TASK DESCRIPTION: Which lines in the material below contain the word "free"? Copy each of them.

EXTRACTED MATERIAL:

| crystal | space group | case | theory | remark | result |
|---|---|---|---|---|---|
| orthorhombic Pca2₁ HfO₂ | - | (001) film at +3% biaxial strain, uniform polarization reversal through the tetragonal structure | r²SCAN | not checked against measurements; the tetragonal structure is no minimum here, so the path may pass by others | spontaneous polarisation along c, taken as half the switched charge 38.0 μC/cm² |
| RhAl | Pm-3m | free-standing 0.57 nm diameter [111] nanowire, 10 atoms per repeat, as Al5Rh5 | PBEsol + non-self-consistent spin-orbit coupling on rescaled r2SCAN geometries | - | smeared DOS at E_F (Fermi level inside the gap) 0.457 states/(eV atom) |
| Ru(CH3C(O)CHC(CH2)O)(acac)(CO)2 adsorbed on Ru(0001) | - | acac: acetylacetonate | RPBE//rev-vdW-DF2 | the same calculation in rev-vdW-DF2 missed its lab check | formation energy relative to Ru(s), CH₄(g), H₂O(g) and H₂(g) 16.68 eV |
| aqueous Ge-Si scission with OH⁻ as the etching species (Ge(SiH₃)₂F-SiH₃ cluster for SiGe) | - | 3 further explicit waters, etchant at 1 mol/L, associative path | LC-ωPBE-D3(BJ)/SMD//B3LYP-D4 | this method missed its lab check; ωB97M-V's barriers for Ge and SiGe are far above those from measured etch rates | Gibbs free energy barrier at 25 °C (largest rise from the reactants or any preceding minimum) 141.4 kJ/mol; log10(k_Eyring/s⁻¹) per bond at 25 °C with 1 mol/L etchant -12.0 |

RESULT BELOW:
| RhAl | Pm-3m | free-standing 0.57 nm diameter [111] nanowire, 10 atoms per repeat, as Al5Rh5 | PBEsol + non-self-consistent spin-orbit coupling on rescaled r2SCAN geometries | - | smeared DOS at E_F (Fermi level inside the gap) 0.457 states/(eV atom) |
| aqueous Ge-Si scission with OH⁻ as the etching species (Ge(SiH₃)₂F-SiH₃ cluster for SiGe) | - | 3 further explicit waters, etchant at 1 mol/L, associative path | LC-ωPBE-D3(BJ)/SMD//B3LYP-D4 | this method missed its lab check; ωB97M-V's barriers for Ge and SiGe are far above those from measured etch rates | Gibbs free energy barrier at 25 °C (largest rise from the reactants or any preceding minimum) 141.4 kJ/mol; log10(k_Eyring/s⁻¹) per bond at 25 °C with 1 mol/L etchant -12.0 |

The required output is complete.